- Task directions: Copy each line from the listing below where the word "separation" shows up.

━━━━

First-principles data

Crystal  Symmetry  System  Functional  Double donor level (2+/+) above E_v [eV]  Double donor level (2+/+) below E_c [eV]  Donor level (+/0) above E_v [eV]  Donor level (+/0) below E_c [eV]
ordered CaSe₀.₂S₀.₈  No. 12  Mn replacing Ca, crystallographic site 4i, (x, y, z) = (0.4, 0, 0.6)  r2SCAN with HSE06 band edges  0.10  3.13  0.59  2.64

Task: estimate the hybrid DFT (HSE06) result for InTlRbCsO4 in No. 10 (remark: doubtful: it includes the strain energy of another functional's geometry).
Answer: energy of mixing from Rb2TlInO4 and Cs2TlInO4 in the P2/m structure 1.057 meV/atom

gray selenium (Se), neutral H in an interstitial position (H_i), 27-atom cell, from the pure elements | DFT (PBEsol) (remark: doubtful) | energy of formation: 0.68 eV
Computed values

crystal	symmetry	method	result
KBe2B2O4(BO3)	Pmn2_1	r²SCAN	E_form -2.69 eV/atom
ScZr2Sn	Cmcm	r²SCAN	elastic stiffness constant C11 115 GPa; elastic stiffness constant C12 48.1 GPa; elastic stiffness constant C13 69.5 GPa; elastic stiffness constant C22 188 GPa; elastic stiffness constant C23 46.3 GPa; elastic stiffness constant C33 117 GPa
La2MnAl3	P6_3/mmc	r²SCAN	V/N 22.4 Å3/atom
Sc8Zr4In	C2/m	r²SCAN	theoretical electronic band gap 0.00 eV
YSc6Mg	P-6m2	r²SCAN	absorption cross section per unit volume of a small sphere in water from 400 to 700 nm 20 μm²/μm³; absorption cross section per unit volume of a small sphere in water from 700 to 1350 nm 5.8 μm²/μm³
La3Pd2ZnIn3	P-62m	r²SCAN	V/N 24.3 Å3/atom
EuSnP	P4/nmm	r2SCAN+rVV10	maximum ρλ over the transport axes 29.1 ×10⁻¹⁶ Ω m²; degree of transport spin polarisation -29 %
Hg2CdF8	P-1	r2SCAN+rVV10	magnetic moment per atom 0.00 μ_B/atom
W3MoSe4S4	P-6m2	r2SCAN+SOC	energy separation of the spin-split valence bands 440 meV; conduction-band spin splitting 3 meV
La5Ni2Au2	Cmce	r²SCAN	La 5d partial density of states at the Fermi level per eV per La atom 1.19; La 4f partial density of states at the Fermi level per eV per La atom 0.12; Ni 3d partial density of states at the Fermi level per eV per Ni atom 0.29; Au 5d partial density of states at the Fermi level per eV per Au atom 0.096
Li3ErSb2	P-3m1	r²SCAN	NN Li–Sb separation 2.71 Å; nearest-neighbour Li–Li distance 2.81 Å; NN Er–Sb separation 3.14 Å
CaMg3Pt	P21/m	r²SCAN	optical dielectric constant (real part, 633 nm) -13; dielectric loss factor ε″ at 633 nm wavelength 9.8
Computed values

r2SCAN+rVV10 predicts that the (221) surface of NiSnSe (space group P213) (no spin) has a γ$_{surf}$ of 1.01 J m-2. r2SCAN gives the (010) facet of orthorhombic Zr$_{6}$S (space group F222) a γ$_{surf}$ of 1.66 J m-2. r2SCAN+rVV10 gives the (101) facet of monoclinic ordered CuMgHg$_{1.5}$Cd$_{0.5}$GaTe$_{5}$ (space group C2) a γ$_{surf}$ of 0.38 J m-2. r2SCAN gives the (20-23) facet of hexagonal PdAg (space group P6$_{3}$/mmc) a γ$_{surf}$ of 1.33 J m-2. r2SCAN predicts that the (1-10) surface of TlBaLaSc2Se2S4 (space group P-1) has a γ$_{surf}$ of 0.45 J m-2. r2SCAN predicts that the (10-17) facet of rhombohedral Ti$_{2}$W$_{3}$Re$_{2}$Os (space group R-3m) has a γ$_{surf}$ of 3.72 J m-2. r2SCAN gives the (100) facet of monoclinic GaWN$_{3}$ (space group Cc) (remark: may be polar) a γ$_{surf}$ of 1.47 J m-2. r2SCAN+rVV10 gives the (110) facet of cubic In$_{4}$Bi$_{3}$ (space group I-43d) a γ$_{surf}$ of 0.54 J m-2. r2SCAN gives the (331) facet of cubic LiTl$_{2}$CrF$_{6}$ (space group Fm-3m) a γ$_{surf}$ of 0.32 J m-2. r2SCAN+rVV10 gives the (12-32) facet of rhombohedral (Se$_{6}$)(Te$_{3}$Se$_{3}$) (space group R3) a γ$_{surf}$ of 0.24 J m-2. r2SCAN+rVV10 gives the (001) facet of monoclinic TlSb$_{2}$I$_{3}$ (space group C2/m) a γ$_{surf}$ of 0.15 J m-2. r2SCAN gives the (118) facet of tetragonal TaBeB (space group I-4m2) a γ$_{surf}$ of 3.67 J m-2. r2SCAN+D4 gives the (0001) surface of PtSe2 (space group R-3m) a γ$_{surf}$ of 0.09 J m-2. r2SCAN+rVV10 predicts that the (110) surface of Rb2TlP7 (space group P1) (remark: may be polar) has a γ$_{surf}$ of 0.24 J m-2. r2SCAN+rVV10 predicts that the (210) facet of cubic AlSb (aluminum antimonide) (space group Pa-3) has a γ$_{surf}$ of 0.72 J m-2. r2SCAN predicts that the (211) facet of tausonite (STO) has a γ$_{surf}$ of 1.24 J m-2. r2SCAN+rVV10 predicts that the (001) facet of orthorhombic RbAgCdTe$_{2}$ (space group Pnma) has a γ$_{surf}$ of 0.38 J m-2. r2SCAN predicts that the (001) facet of tetragonal ordered In$_{0.5}$Ga$_{0.5}$N (space group I-42d) (remark: may be polar) has a γ$_{surf}$ of 2.28 J m-2. r2SCAN predicts that the (0001) facet of hexagonal Ba$_{2}$Ni$_{2}$Cu (space group P6$_{3}$mc) (no spin) has a γ$_{surf}$ of 0.25 J m-2. r2SCAN predicts that the (31-1) facet of monoclinic MnBe$_{2}$B$_{2}$ (space group C2/m) has a γ$_{surf}$ of 1.59 J m-2. r2SCAN+rVV10 predicts that the (01-12) facet of rhombohedral RbPbAt$_{3}$ (space group R3c) has a γ$_{surf}$ of 0.15 J m-2. r2SCAN predicts that the (021) facet of orthorhombic HgS (mercury sulfide) (space group Pnma) has a γ$_{surf}$ of 0.16 J m-2. As measured, Zr (α (hcp), P63/mmc) has a mean surface energy of 1.9 J/m². r2SCAN+D4 predicts that the (11-20) surface of Zr (space group R-3m) (remark: perhaps lowered by a distortion) has a γ$_{surf}$ of 1.75 J m-2. r2SCAN predicts that the (001) facet of orthorhombic Ca$_{7}$YPd$_{8}$ (space group Pmm2) has a γ$_{surf}$ of 0.58 J m-2. r2SCAN+rVV10 predicts that the (11-21) facet of trigonal TiNb$_{2}$ (space group P-3m1) has a γ$_{surf}$ of 2.47 J m-2. r2SCAN+rVV10 predicts that the (110) facet of tetragonal Na$_{4}$UO$_{5}$ (space group I4/m) has a γ$_{surf}$ of 0.59 J m-2. r2SCAN gives the (001) surface of Sc3Ru4Sn (space group P4/mmm) a γ$_{surf}$ of 2.00 J m-2. r2SCAN gives the (102) surface of AgZn2AlO4 (space group I-42m) a γ$_{surf}$ of 1.24 J m-2. r2SCAN predicts that the (113) facet of tetragonal Ta$_{2}$ZnGa$_{5}$ (space group P-4m2) has a γ$_{surf}$ of 1.68 J m-2. r2SCAN+rVV10 predicts that the (10-17) surface of Bi2SbAs (space group R3m) has a γ$_{surf}$ of 0.49 J m-2. r2SCAN gives the (131) facet of monoclinic Ti$_{4}$Ta$_{2}$C$_{5}$ (space group C2/m) a γ$_{surf}$ of 2.12 J m-2. r2SCAN+rVV10 gives the (011) surface of Cs2BaIr (space group Cmcm) a γ$_{surf}$ of 0.21 J m-2.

━━━━

- Reply:
W3MoSe4S4	P-6m2	r2SCAN+SOC	energy separation of the spin-split valence bands 440 meV; conduction-band spin splitting 3 meV
Li3ErSb2	P-3m1	r²SCAN	NN Li–Sb separation 2.71 Å; nearest-neighbour Li–Li distance 2.81 Å; NN Er–Sb separation 3.14 Å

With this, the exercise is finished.